→ What is being asked: Exact reproduction of all the data is needed.

[Stored data entries]
V2Fe3S4 (Cm) | GGA-PBEsol | mean bond length at the V site for 7-fold coordination 2.427 angstrom | mean bond length at the Fe site for 7-fold coordination 2.381 angstrom
cubic TiMoMn4 (F-43m), neutral Ti on the Mo site, 24-atom cell | r²SCAN | avg. 1NN radial relaxation around the defect (+ outward, − inward) -0.001 angstrom | maximum host-atom displacement 0.012 angstrom
tetragonal Ca2Ir4NiP3 (P-4m2), neutral Ca vacancy, 30-atom cell | GGA-PBEsol | density of electronic states g(E) within roughly 0.4 eV on either side of the Fermi level 0.565 states/eV per atom
hexagonal KTl(11-20) surface (P6_3/mmc), 10.7 Å film | r²SCAN | mean nearest-neighbour distance 3.320 angstrom | separation of the film's two opposite outermost atomic planes 8.886 angstrom | smallest interatomic separation 2.955 angstrom
orthorhombic Hf2ZrRhAu2Al3 (Amm2), substitutional Sc impurity at the Zr site, 1 in 4 | GGA-PBEsol | density of electronic states g(E) within roughly 0.4 eV on either side of the Fermi level 0.569 states/eV per atom
L12 Fe3Pt, substitutional Ni impurity at the Fe site, 1 in 24 | GGA-PBEsol | density of electronic states g(E) within roughly 0.4 eV on either side of the Fermi level 1.179 states/eV per atom | spin polarisation in the vicinity of the Fermi level -27.95 % | largest atomic spin magnetic moment 2.673 μ_B
tetragonal Ag2CuSbTe4 (I-42m) | r²SCAN | volume 31 Å^3/atom
CaCu4P2 (R-3m), Si substituting for P, 1 in 8 | GGA-PBEsol | substitution energy 0.7 eV
tetragonal Heusler FeRh2Sn(100) surface, 4.1 Å film | r²SCAN | mean nearest-neighbour distance 2.600 angstrom | separation of the film's two opposite outermost atomic planes 2.565 angstrom | smallest interatomic separation 2.550 angstrom
rhombohedral ordered Mg0.5Cd0.5Se0.75Te0.25(11-20) surface (R3m), 10.8 Å film | BEEF-vdW | CBM depth below vacuum 4.1 eV
Cs3Li3As2 (R-3m), Cd substituting for Li, 1 in 12 | HSE | theoretical width of the largest electronic gap close to E_F 1.655 eV | theoretical ε(lowest unoccupied) − ε(highest occupied) 0.000 eV
trigonal NbMoSi2C4 (P3m1), substitutional Ta impurity at the Mo site, 1 in 4 | r²SCAN | substitution energy -1.2 eV
Sc3N2 (R-3m), C substituting for N, 1 in 14 | PET-MAD-S 1.6 (machine-learned potential) | substitution energy 2.5 eV
Nb4W5 (I4/mmm), (100) surface, 9.6 Å film | r²SCAN | mean nearest-neighbour distance 2.687 angstrom | separation of the film's two opposite outermost atomic planes 7.930 angstrom | smallest interatomic separation 2.526 angstrom
orthorhombic Ca2Ag(110) surface (Pnma), 7.1 Å film | DFT-LDA (remark: doubtful: it includes the strain energy of another functional's geometry) | surface energy per unit area 0.7 J/m²
tetragonal CsCl2(100) surface (I4/mmm), 9.4 Å film | HSE12s | theoretical band gap E_g 3.6 eV
triclinic HfSeTe (P1), neutral Se vacancy (site 1 of 5), 30-atom cell | rVV10 (remark: doubtful: it relaxed to a cell whose proportions differ from the given one's by over 8%) | density of electronic states g(E) within roughly 0.4 eV on either side of the Fermi level 0.390 states/eV per atom
Zr2CrIr2CuAl2 (P-4m2), Mn substituting for Ir (site 2 of 2), 1 in 8 | r²SCAN (remark: doubtful) | density of electronic states g(E) within roughly 0.4 eV on either side of the Fermi level 0.351 states/eV per atom | spin polarisation in the vicinity of the Fermi level 40.85 % | M_tot per cell 10.06 μ_B | largest atomic spin magnetic moment 3.294 μ_B
Ge6Si5C (Pm), P substituting for Ge (site 2 of 6), 1 in 12 | GFN1-xTB (tight binding) | density of electronic states g(E) within roughly 0.4 eV on either side of the Fermi level 0.164 states/eV per atom
orthorhombic HfSnS2Te2 (Imma), substitutional Bi impurity at the Te site, 1 in 8 | GGA-PBEsol | lattice parameter a 8.062 angstrom | b 7.671 angstrom | unit-cell parameter c 11.65 angstrom | ⟨d_NN⟩ (dopant site, 3-fold coordination) 2.785 angstrom | lattice volume change on a per-atom basis 11.90 %
delafossite AgInO2, substitutional Al impurity at the Ag site, 1 in 16 | HSE | theoretical width of the largest electronic gap close to E_F 0.994 eV; vs experiment: undoped AgInO2 (α, delafossite, R-3m): band gap 1.92 eV
ZrMn2B2 (I4/mmm) | GGA-PBEsol | minimum optical phonon frequency ω_min at the Γ point (imaginary modes negative) 201.0 cm⁻¹
orthorhombic ordered Ti2PtSi1.5Ge0.5 (Amm2) | PET-MAD-S 1.6 (machine-learned potential) | Hill shear modulus 87.40 GPa | polycrystalline Young's modulus (Hill) 219.9 GPa | frequency of the highest optical mode at Γ in the computed cell 442.9 cm⁻¹ | mixing energy relative to Ti2PtSi2 and Ti2PtGe2 in the P4/mbm structure 1.436 meV atom⁻¹ | Voigt-Reuss-Hill Poisson ratio ν_VRH 0.258 | aggregate compressional wave velocity V_P 5.731 km/s
tetragonal NpSi3 (P4/mmm), neutral Si vacancy (site 2 of 2), 32-atom cell, Si-rich | r²SCAN (remark: doubtful: it includes the strain energy of another functional's geometry) | formation energy E_f 0.7 eV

→ Worked solution:
V2Fe3S4 (Cm) | GGA-PBEsol | mean bond length at the V site for 7-fold coordination 2.427 angstrom | mean bond length at the Fe site for 7-fold coordination 2.381 angstrom
cubic TiMoMn4 (F-43m), neutral Ti on the Mo site, 24-atom cell | r²SCAN | avg. 1NN radial relaxation around the defect (+ outward, − inward) -0.001 angstrom | maximum host-atom displacement 0.012 angstrom
tetragonal Ca2Ir4NiP3 (P-4m2), neutral Ca vacancy, 30-atom cell | GGA-PBEsol | density of electronic states g(E) within roughly 0.4 eV on either side of the Fermi level 0.565 states/eV per atom
hexagonal KTl(11-20) surface (P6_3/mmc), 10.7 Å film | r²SCAN | mean nearest-neighbour distance 3.320 angstrom | separation of the film's two opposite outermost atomic planes 8.886 angstrom | smallest interatomic separation 2.955 angstrom
orthorhombic Hf2ZrRhAu2Al3 (Amm2), substitutional Sc impurity at the Zr site, 1 in 4 | GGA-PBEsol | density of electronic states g(E) within roughly 0.4 eV on either side of the Fermi level 0.569 states/eV per atom
L12 Fe3Pt, substitutional Ni impurity at the Fe site, 1 in 24 | GGA-PBEsol | density of electronic states g(E) within roughly 0.4 eV on either side of the Fermi level 1.179 states/eV per atom | spin polarisation in the vicinity of the Fermi level -27.95 % | largest atomic spin magnetic moment 2.673 μ_B
tetragonal Ag2CuSbTe4 (I-42m) | r²SCAN | volume 31 Å^3/atom
CaCu4P2 (R-3m), Si substituting for P, 1 in 8 | GGA-PBEsol | substitution energy 0.7 eV
tetragonal Heusler FeRh2Sn(100) surface, 4.1 Å film | r²SCAN | mean nearest-neighbour distance 2.600 angstrom | separation of the film's two opposite outermost atomic planes 2.565 angstrom | smallest interatomic separation 2.550 angstrom
rhombohedral ordered Mg0.5Cd0.5Se0.75Te0.25(11-20) surface (R3m), 10.8 Å film | BEEF-vdW | CBM depth below vacuum 4.1 eV
Cs3Li3As2 (R-3m), Cd substituting for Li, 1 in 12 | HSE | theoretical width of the largest electronic gap close to E_F 1.655 eV | theoretical ε(lowest unoccupied) − ε(highest occupied) 0.000 eV
trigonal NbMoSi2C4 (P3m1), substitutional Ta impurity at the Mo site, 1 in 4 | r²SCAN | substitution energy -1.2 eV
Sc3N2 (R-3m), C substituting for N, 1 in 14 | PET-MAD-S 1.6 (machine-learned potential) | substitution energy 2.5 eV
Nb4W5 (I4/mmm), (100) surface, 9.6 Å film | r²SCAN | mean nearest-neighbour distance 2.687 angstrom | separation of the film's two opposite outermost atomic planes 7.930 angstrom | smallest interatomic separation 2.526 angstrom
orthorhombic Ca2Ag(110) surface (Pnma), 7.1 Å film | DFT-LDA (remark: doubtful: it includes the strain energy of another functional's geometry) | surface energy per unit area 0.7 J/m²
tetragonal CsCl2(100) surface (I4/mmm), 9.4 Å film | HSE12s | theoretical band gap E_g 3.6 eV
triclinic HfSeTe (P1), neutral Se vacancy (site 1 of 5), 30-atom cell | rVV10 (remark: doubtful: it relaxed to a cell whose proportions differ from the given one's by over 8%) | density of electronic states g(E) within roughly 0.4 eV on either side of the Fermi level 0.390 states/eV per atom
Zr2CrIr2CuAl2 (P-4m2), Mn substituting for Ir (site 2 of 2), 1 in 8 | r²SCAN (remark: doubtful) | density of electronic states g(E) within roughly 0.4 eV on either side of the Fermi level 0.351 states/eV per atom | spin polarisation in the vicinity of the Fermi level 40.85 % | M_tot per cell 10.06 μ_B | largest atomic spin magnetic moment 3.294 μ_B
Ge6Si5C (Pm), P substituting for Ge (site 2 of 6), 1 in 12 | GFN1-xTB (tight binding) | density of electronic states g(E) within roughly 0.4 eV on either side of the Fermi level 0.164 states/eV per atom
orthorhombic HfSnS2Te2 (Imma), substitutional Bi impurity at the Te site, 1 in 8 | GGA-PBEsol | lattice parameter a 8.062 angstrom | b 7.671 angstrom | unit-cell parameter c 11.65 angstrom | ⟨d_NN⟩ (dopant site, 3-fold coordination) 2.785 angstrom | lattice volume change on a per-atom basis 11.90 %
delafossite AgInO2, substitutional Al impurity at the Ag site, 1 in 16 | HSE | theoretical width of the largest electronic gap close to E_F 0.994 eV; vs experiment: undoped AgInO2 (α, delafossite, R-3m): band gap 1.92 eV
ZrMn2B2 (I4/mmm) | GGA-PBEsol | minimum optical phonon frequency ω_min at the Γ point (imaginary modes negative) 201.0 cm⁻¹
orthorhombic ordered Ti2PtSi1.5Ge0.5 (Amm2) | PET-MAD-S 1.6 (machine-learned potential) | Hill shear modulus 87.40 GPa | polycrystalline Young's modulus (Hill) 219.9 GPa | frequency of the highest optical mode at Γ in the computed cell 442.9 cm⁻¹ | mixing energy relative to Ti2PtSi2 and Ti2PtGe2 in the P4/mbm structure 1.436 meV atom⁻¹ | Voigt-Reuss-Hill Poisson ratio ν_VRH 0.258 | aggregate compressional wave velocity V_P 5.731 km/s
tetragonal NpSi3 (P4/mmm), neutral Si vacancy (site 2 of 2), 32-atom cell, Si-rich | r²SCAN (remark: doubtful: it includes the strain energy of another functional's geometry) | formation energy E_f 0.7 eV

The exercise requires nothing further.